▸ Required action
Output the entries that follow, word for word.
-.-.-
First-principles data

Formula	Space group	System	Functional	Result	measured
TiTh2La2N5	Immm	-	r²SCAN	weighted surface energy γ̄ (Wulff shape) 0.86 J/m2; relative area of the most exposed facet family in the Wulff construction 50 %; flatness of the crystal's equilibrium form 1.85; elongation of the equilibrium crystal shape 1.08; sphericity of the Wulff shape 0.79; energy of formation of a 5 nm nanocrystal -1.541 eV/atom	-
CsNb2Ir17	P-3m1	face: (0 0 1)	r²SCAN	weighted surface energy γ̄ (Wulff shape) 0.64 J/m2; relative area of the most exposed facet family in the Wulff construction 77 %; flatness of the crystal's equilibrium form 6.19; elongation of the equilibrium crystal shape 1; sphericity of the Wulff shape 0.56; energy of formation of a 5 nm nanocrystal 0.265 eV/atom	-
TaRb3Te4	Pnma	-	r2SCAN+rVV10	weighted surface energy γ̄ (Wulff shape) 0.25 J/m2; relative area of the most exposed facet family in the Wulff construction 34 %; flatness of the crystal's equilibrium form 1.02; elongation of the equilibrium crystal shape 1.08; sphericity of the Wulff shape 0.95; energy of formation of a 5 nm nanocrystal -0.896 eV/atom	-
titanium dioxide	I4/m	-	r²SCAN	weighted surface energy γ̄ (Wulff shape) 0.70 J/m2; relative area of the most exposed facet family in the Wulff construction 49 %; flatness of the crystal's equilibrium form 1; elongation of the equilibrium crystal shape 2.16; sphericity of the Wulff shape 0.86; energy of formation of a 5 nm nanocrystal -3.208 eV/atom	TiO2 (rutile, P42/mnm): mean surface energy = 2.2 J/m² (anhydrous surface)
Cs3SeS4	P-1	-	r2SCAN+rVV10	weighted surface energy γ̄ (Wulff shape) 0.20 J/m2; relative area of the most exposed facet family in the Wulff construction 30 %; flatness of the crystal's equilibrium form 1.21; elongation of the equilibrium crystal shape 1.09; sphericity of the Wulff shape 0.88; energy of formation of a 5 nm nanocrystal -0.863 eV/atom	-
GaAl4S8	F-43m	-	r2SCAN+rVV10	weighted surface energy γ̄ (Wulff shape) 0.33 J/m2; flatness of the crystal's equilibrium form 1; elongation of the equilibrium crystal shape 1; energy of formation of a 5 nm nanocrystal -1.003 eV/atom	-
Co4LaKGe2As2	P4/mmm	-	r²SCAN	weighted surface energy γ̄ (Wulff shape) 0.69 J/m2; relative area of the most exposed facet family in the Wulff construction 43 %; flatness of the crystal's equilibrium form 2.67; elongation of the equilibrium crystal shape 1; sphericity of the Wulff shape 0.81; energy of formation of a 5 nm nanocrystal -0.312 eV/atom	-
Na2ZnSiSe4	I-42m	-	r²SCAN	weighted surface energy γ̄ (Wulff shape) 0.26 J/m2; relative area of the most exposed facet family in the Wulff construction 53 %; flatness of the crystal's equilibrium form 1; elongation of the equilibrium crystal shape 2.74; sphericity of the Wulff shape 0.83; energy of formation of a 5 nm nanocrystal -0.886 eV/atom	-
Zr2CdB3	P-3m1	-	r²SCAN	weighted surface energy γ̄ (Wulff shape) 1.65 J/m2; relative area of the most exposed facet family in the Wulff construction 49 %; flatness of the crystal's equilibrium form 2.31; elongation of the equilibrium crystal shape 1; sphericity of the Wulff shape 0.83; energy of formation of a 5 nm nanocrystal -0.623 eV/atom	-
NiLa2Si	P2_1/m	-	r²SCAN	weighted surface energy γ̄ (Wulff shape) 0.97 J/m2; relative area of the most exposed facet family in the Wulff construction 18 %; flatness of the crystal's equilibrium form 1.05; elongation of the equilibrium crystal shape 1.1; sphericity of the Wulff shape 0.94; energy of formation of a 5 nm nanocrystal -0.408 eV/atom	-
orthorhombic bismuth sulfide	-	-	r²SCAN	weighted surface energy γ̄ (Wulff shape) 0.23 J/m2; relative area of the most exposed facet family in the Wulff construction 39 %; flatness of the crystal's equilibrium form 1.55; elongation of the equilibrium crystal shape 1.49; sphericity of the Wulff shape 0.83; energy of formation of a 5 nm nanocrystal -0.373 eV/atom	-
IrYRb3O6	R-3c	-	r²SCAN	weighted surface energy γ̄ (Wulff shape) 0.47 J/m2; relative area of the most exposed facet family in the Wulff construction 75 %; flatness of the crystal's equilibrium form 1; elongation of the equilibrium crystal shape 3.07; sphericity of the Wulff shape 0.81; energy of formation of a 5 nm nanocrystal -1.813 eV/atom	-
Ga14Th6RbCs2	P6/mmm	-	r2SCAN+rVV10	weighted surface energy γ̄ (Wulff shape) 0.35 J/m2; relative area of the most exposed facet family in the Wulff construction 78 %; flatness of the crystal's equilibrium form 6.81; elongation of the equilibrium crystal shape 1; sphericity of the Wulff shape 0.54; energy of formation of a 5 nm nanocrystal -0.456 eV/atom	-
potassium triniobate	Cmcm	-	r²SCAN	weighted surface energy γ̄ (Wulff shape) 0.45 J/m2; relative area of the most exposed facet family in the Wulff construction 53 %; flatness of the crystal's equilibrium form 3.07; elongation of the equilibrium crystal shape 1.05; sphericity of the Wulff shape 0.75; energy of formation of a 5 nm nanocrystal -2.784 eV/atom	-
KGe5P7	P2/m	-	r2SCAN+rVV10	weighted surface energy γ̄ (Wulff shape) 0.28 J/m2; relative area of the most exposed facet family in the Wulff construction 38 %; flatness of the crystal's equilibrium form 1.27; elongation of the equilibrium crystal shape 3.79; sphericity of the Wulff shape 0.71; energy of formation of a 5 nm nanocrystal -0.042 eV/atom	-
Bi3In3Hf12Cs	C2/m	-	r2SCAN+rVV10	weighted surface energy γ̄ (Wulff shape) 0.41 J/m2; relative area of the most exposed facet family in the Wulff construction 81 %; flatness of the crystal's equilibrium form 7.96; elongation of the equilibrium crystal shape 1.02; sphericity of the Wulff shape 0.48	-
-.-.-
▸ Result for this task
First-principles data

Formula	Space group	System	Functional	Result	measured
TiTh2La2N5	Immm	-	r²SCAN	weighted surface energy γ̄ (Wulff shape) 0.86 J/m2; relative area of the most exposed facet family in the Wulff construction 50 %; flatness of the crystal's equilibrium form 1.85; elongation of the equilibrium crystal shape 1.08; sphericity of the Wulff shape 0.79; energy of formation of a 5 nm nanocrystal -1.541 eV/atom	-
CsNb2Ir17	P-3m1	face: (0 0 1)	r²SCAN	weighted surface energy γ̄ (Wulff shape) 0.64 J/m2; relative area of the most exposed facet family in the Wulff construction 77 %; flatness of the crystal's equilibrium form 6.19; elongation of the equilibrium crystal shape 1; sphericity of the Wulff shape 0.56; energy of formation of a 5 nm nanocrystal 0.265 eV/atom	-
TaRb3Te4	Pnma	-	r2SCAN+rVV10	weighted surface energy γ̄ (Wulff shape) 0.25 J/m2; relative area of the most exposed facet family in the Wulff construction 34 %; flatness of the crystal's equilibrium form 1.02; elongation of the equilibrium crystal shape 1.08; sphericity of the Wulff shape 0.95; energy of formation of a 5 nm nanocrystal -0.896 eV/atom	-
titanium dioxide	I4/m	-	r²SCAN	weighted surface energy γ̄ (Wulff shape) 0.70 J/m2; relative area of the most exposed facet family in the Wulff construction 49 %; flatness of the crystal's equilibrium form 1; elongation of the equilibrium crystal shape 2.16; sphericity of the Wulff shape 0.86; energy of formation of a 5 nm nanocrystal -3.208 eV/atom	TiO2 (rutile, P42/mnm): mean surface energy = 2.2 J/m² (anhydrous surface)
Cs3SeS4	P-1	-	r2SCAN+rVV10	weighted surface energy γ̄ (Wulff shape) 0.20 J/m2; relative area of the most exposed facet family in the Wulff construction 30 %; flatness of the crystal's equilibrium form 1.21; elongation of the equilibrium crystal shape 1.09; sphericity of the Wulff shape 0.88; energy of formation of a 5 nm nanocrystal -0.863 eV/atom	-
GaAl4S8	F-43m	-	r2SCAN+rVV10	weighted surface energy γ̄ (Wulff shape) 0.33 J/m2; flatness of the crystal's equilibrium form 1; elongation of the equilibrium crystal shape 1; energy of formation of a 5 nm nanocrystal -1.003 eV/atom	-
Co4LaKGe2As2	P4/mmm	-	r²SCAN	weighted surface energy γ̄ (Wulff shape) 0.69 J/m2; relative area of the most exposed facet family in the Wulff construction 43 %; flatness of the crystal's equilibrium form 2.67; elongation of the equilibrium crystal shape 1; sphericity of the Wulff shape 0.81; energy of formation of a 5 nm nanocrystal -0.312 eV/atom	-
Na2ZnSiSe4	I-42m	-	r²SCAN	weighted surface energy γ̄ (Wulff shape) 0.26 J/m2; relative area of the most exposed facet family in the Wulff construction 53 %; flatness of the crystal's equilibrium form 1; elongation of the equilibrium crystal shape 2.74; sphericity of the Wulff shape 0.83; energy of formation of a 5 nm nanocrystal -0.886 eV/atom	-
Zr2CdB3	P-3m1	-	r²SCAN	weighted surface energy γ̄ (Wulff shape) 1.65 J/m2; relative area of the most exposed facet family in the Wulff construction 49 %; flatness of the crystal's equilibrium form 2.31; elongation of the equilibrium crystal shape 1; sphericity of the Wulff shape 0.83; energy of formation of a 5 nm nanocrystal -0.623 eV/atom	-
NiLa2Si	P2_1/m	-	r²SCAN	weighted surface energy γ̄ (Wulff shape) 0.97 J/m2; relative area of the most exposed facet family in the Wulff construction 18 %; flatness of the crystal's equilibrium form 1.05; elongation of the equilibrium crystal shape 1.1; sphericity of the Wulff shape 0.94; energy of formation of a 5 nm nanocrystal -0.408 eV/atom	-
orthorhombic bismuth sulfide	-	-	r²SCAN	weighted surface energy γ̄ (Wulff shape) 0.23 J/m2; relative area of the most exposed facet family in the Wulff construction 39 %; flatness of the crystal's equilibrium form 1.55; elongation of the equilibrium crystal shape 1.49; sphericity of the Wulff shape 0.83; energy of formation of a 5 nm nanocrystal -0.373 eV/atom	-
IrYRb3O6	R-3c	-	r²SCAN	weighted surface energy γ̄ (Wulff shape) 0.47 J/m2; relative area of the most exposed facet family in the Wulff construction 75 %; flatness of the crystal's equilibrium form 1; elongation of the equilibrium crystal shape 3.07; sphericity of the Wulff shape 0.81; energy of formation of a 5 nm nanocrystal -1.813 eV/atom	-
Ga14Th6RbCs2	P6/mmm	-	r2SCAN+rVV10	weighted surface energy γ̄ (Wulff shape) 0.35 J/m2; relative area of the most exposed facet family in the Wulff construction 78 %; flatness of the crystal's equilibrium form 6.81; elongation of the equilibrium crystal shape 1; sphericity of the Wulff shape 0.54; energy of formation of a 5 nm nanocrystal -0.456 eV/atom	-
potassium triniobate	Cmcm	-	r²SCAN	weighted surface energy γ̄ (Wulff shape) 0.45 J/m2; relative area of the most exposed facet family in the Wulff construction 53 %; flatness of the crystal's equilibrium form 3.07; elongation of the equilibrium crystal shape 1.05; sphericity of the Wulff shape 0.75; energy of formation of a 5 nm nanocrystal -2.784 eV/atom	-
KGe5P7	P2/m	-	r2SCAN+rVV10	weighted surface energy γ̄ (Wulff shape) 0.28 J/m2; relative area of the most exposed facet family in the Wulff construction 38 %; flatness of the crystal's equilibrium form 1.27; elongation of the equilibrium crystal shape 3.79; sphericity of the Wulff shape 0.71; energy of formation of a 5 nm nanocrystal -0.042 eV/atom	-
Bi3In3Hf12Cs	C2/m	-	r2SCAN+rVV10	weighted surface energy γ̄ (Wulff shape) 0.41 J/m2; relative area of the most exposed facet family in the Wulff construction 81 %; flatness of the crystal's equilibrium form 7.96; elongation of the equilibrium crystal shape 1.02; sphericity of the Wulff shape 0.48	-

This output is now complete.